> Your objective:
From the data that follows, print exactly the lines starting at the one containing "-13.5 MHz |" and ending at the one containing "-6.00 MHz |"; include both of them and nothing more.

Entries taken from a collection:
| Crystal | Space group | System | Method | Remark | Result |
|---|---|---|---|---|---|
| alpha-Al2O3 | - | H interstitial complexed with a C atom occupying an O lattice site (H_i–C_O), charge 0, spin 1/2, about C1 symmetry, nucleus: O with 4 Al at 1.87 to 1.99 Å, 2.7 Å from the atom with the most spin | DFT-HSE06 | - | ¹⁷O Fermi contact term -22.7 MHz; oxygen-17 anisotropic hyperfine constant b, defined by A∥ = a + 2b -6.41 MHz; ¹⁷O C_Q 2.29 MHz; EFG asymmetry parameter η 0.49; integrated spin magnetization in the atom's Voronoi volume 0.037 electrons; atomic s spin population ρ_s (PAW sphere) 0.003 electrons |
| low quartz (SiO2) | - | native O interstitial complexed with a Sn atom occupying a Si lattice site (O_i–Sn_Si), charge +2, spin 1, about C1 symmetry, nucleus: O with 2 Si at 1.61 to 1.62 Å, 2.82 Å from the atom with the most spin | DD-PBE0 on HSE06 geometries | - | ¹⁷O Fermi contact term -1.03 MHz; oxygen-17 anisotropic hyperfine constant b, defined by A∥ = a + 2b -1.01 MHz; ¹⁷O C_Q -5.48 MHz; integrated spin magnetization in the atom's Voronoi volume 0.007 electrons |
| baddeleyite-type HfO2 | - | H interstitial complexed with a N atom occupying an O lattice site (H_i–N_O), charge +1, spin 1/2, on the O site with 3 Hf at a mean 2.08 Å, about C1 symmetry, nucleus: O with 4 Hf at 2.16 to 2.30 Å and 1 H at 2.38 Å, 2.87 Å from the atom with the most spin | r2SCAN on HSE06 geometries | this charge is never the stable one; in a test radical the isotropic part was over 25% off the all-electron value | ¹⁷O Fermi contact term -5.41 MHz; oxygen-17 anisotropic hyperfine constant b, defined by A∥ = a + 2b -4.08 MHz |
| baddeleyite (ZrO2) | - | C interstitial (C_i), charge +3, spin 1/2, about C1 symmetry, nucleus: O with 1 C at 1.39 Å and 3 Zr at 2.26 to 2.32 Å, 1.39 Å from the atom with the most spin | r2SCAN on HSE06 geometries | this charge is never the stable one; in a test radical the isotropic part was over 25% off the all-electron value | ¹⁷O Fermi contact term -29.9 MHz; oxygen-17 anisotropic hyperfine constant b, defined by A∥ = a + 2b -13.5 MHz |
| InGaZnO4 | P2/m, #10 | Li atom occupying a Zn lattice site complexed with a F atom occupying an O lattice site (Li_Zn–F_O), Ga and Zn ordered in rows, charge +2, spin 1, on the O site with 3 In and 1 Zn at a mean 2.12 Å, about C1 symmetry, nucleus: O with 2 Ga at 1.86 to 2.11 Å and 2 Zn at 2.04 to 2.05 Å, 2.65 Å from the atom with the most spin | r2SCAN on HSE06 geometries | in a test radical the isotropic part was over 25% off the all-electron value | ¹⁷O Fermi contact term -3.04 MHz; oxygen-17 anisotropic hyperfine constant b, defined by A∥ = a + 2b -6.00 MHz |
| Si2N2O | Cmc21, #36 | Ti atom occupying a Si lattice site (Ti_Si), charge -2, spin 1, about C1 symmetry, nucleus: O with 1 Si at 1.57 Å and 1 Ti at 1.91 Å, 1.91 Å from the atom with the most spin | r2SCAN on HSE06 geometries | this charge is never the stable one; the ground state is unsure; in a test radical the isotropic part was over 25% off the all-electron value | ¹⁷O Fermi contact term 3.94 MHz; oxygen-17 anisotropic hyperfine constant b, defined by A∥ = a + 2b 0.50 MHz |
| hexagonal La2O3 | P-3m1, #164 | Al atom occupying a La lattice site (Al_La), charge +1, spin 1/2, about Cs symmetry, nucleus: O with 4 La at 2.38 to 2.44 Å, 2.96 Å from the atom with the most spin, mean of 2 alike | DFT-HSE06 | - | ¹⁷O Fermi contact term -2.12 MHz; oxygen-17 anisotropic hyperfine constant b, defined by A∥ = a + 2b -3.34 MHz; ¹⁷O C_Q -0.57 MHz; EFG asymmetry parameter η 0.19; integrated spin magnetization in the atom's Voronoi volume 0.017 electrons; PAW-sphere p spin population of the atom 0.017 electrons |
| quartz-type GeO2 | - | N atom occupying an O lattice site (N_O), charge 0, spin 1/2, about C1 symmetry, nucleus: O with 2 Ge at 1.74 to 1.75 Å, 2.84 Å from the atom with the most spin | DFT-HSE06 | - | ¹⁷O Fermi contact term -0.33 MHz; oxygen-17 anisotropic hyperfine constant b, defined by A∥ = a + 2b -2.53 MHz; ¹⁷O C_Q -7.44 MHz; EFG asymmetry parameter η 0.55; integrated spin magnetization in the atom's Voronoi volume 0.011 electrons; PAW-sphere p spin population of the atom 0.010 electrons |
| monoclinic Ga2O3 | - | H interstitial complexed with a missing Ga atom (H_i–v_Ga), charge -1, spin 1/2, on the Ga site with 4 O at a mean 1.84 Å, about Cs symmetry, nucleus: O with 4 Ga at 1.87 to 2.09 Å, 2.74 Å from the atom with the most spin, mean of 2 alike | DD-PBE0 on HSE06 geometries | - | ¹⁷O Fermi contact term -4.42 MHz; oxygen-17 anisotropic hyperfine constant b, defined by A∥ = a + 2b -4.66 MHz; ¹⁷O C_Q -2.32 MHz; integrated spin magnetization in the atom's Voronoi volume 0.024 electrons |
| ordered Hf0.5Zr0.5O2 | Pc, #7 | missing O atom complexed with an Al atom occupying a Zr lattice site (v_O–Al_Zr), polar orthorhombic phase, Hf and Zr in alternate (001) planes, charge +2, spin 1/2, on the O site with 2 Hf and 2 Zr at a mean 2.19 Å, about C1 symmetry, nucleus: O with 1 Al at 1.95 Å, 1 Hf at 2.34 Å and 1 Zr at 2.51 Å, with the most spin | DFT-HSE06 | - | ¹⁷O Fermi contact term -49.0 MHz; oxygen-17 anisotropic hyperfine constant b, defined by A∥ = a + 2b -120 MHz; ¹⁷O C_Q -12.9 MHz; EFG asymmetry parameter η 0.32; integrated spin magnetization in the atom's Voronoi volume 0.789 electrons; atomic s spin population ρ_s (PAW sphere) 0.012 electrons |
| bixbyite In2O3 | Ia-3 | interstitial N, charge 0, spin 1/2, about C1 symmetry, nucleus: O with 4 In at 2.14 to 2.25 Å, 2.78 Å from the atom with the most spin | PBEsol on HSE06 geometries | - | ¹⁷O Fermi contact term -8.16 MHz; oxygen-17 anisotropic hyperfine constant b, defined by A∥ = a + 2b -4.09 MHz; ¹⁷O C_Q 2.11 MHz; integrated spin magnetization in the atom's Voronoi volume 0.025 electrons |
| B4 ZnO | - | missing Zn atom complexed with a Si atom occupying a Zn lattice site (v_Zn–Si_Zn), charge +1, spin 1/2, about C1 symmetry, nucleus: O with 4 Zn at 1.96 to 1.99 Å, 3.01 Å from the atom with the most spin | DD-PBE0 on HSE06 geometries | - | ¹⁷O Fermi contact term -4.21 MHz; oxygen-17 anisotropic hyperfine constant b, defined by A∥ = a + 2b -6.11 MHz; ¹⁷O C_Q -0.61 MHz; integrated spin magnetization in the atom's Voronoi volume 0.033 electrons |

> Answer for this exercise:
| baddeleyite (ZrO2) | - | C interstitial (C_i), charge +3, spin 1/2, about C1 symmetry, nucleus: O with 1 C at 1.39 Å and 3 Zr at 2.26 to 2.32 Å, 1.39 Å from the atom with the most spin | r2SCAN on HSE06 geometries | this charge is never the stable one; in a test radical the isotropic part was over 25% off the all-electron value | ¹⁷O Fermi contact term -29.9 MHz; oxygen-17 anisotropic hyperfine constant b, defined by A∥ = a + 2b -13.5 MHz |
| InGaZnO4 | P2/m, #10 | Li atom occupying a Zn lattice site complexed with a F atom occupying an O lattice site (Li_Zn–F_O), Ga and Zn ordered in rows, charge +2, spin 1, on the O site with 3 In and 1 Zn at a mean 2.12 Å, about C1 symmetry, nucleus: O with 2 Ga at 1.86 to 2.11 Å and 2 Zn at 2.04 to 2.05 Å, 2.65 Å from the atom with the most spin | r2SCAN on HSE06 geometries | in a test radical the isotropic part was over 25% off the all-electron value | ¹⁷O Fermi contact term -3.04 MHz; oxygen-17 anisotropic hyperfine constant b, defined by A∥ = a + 2b -6.00 MHz |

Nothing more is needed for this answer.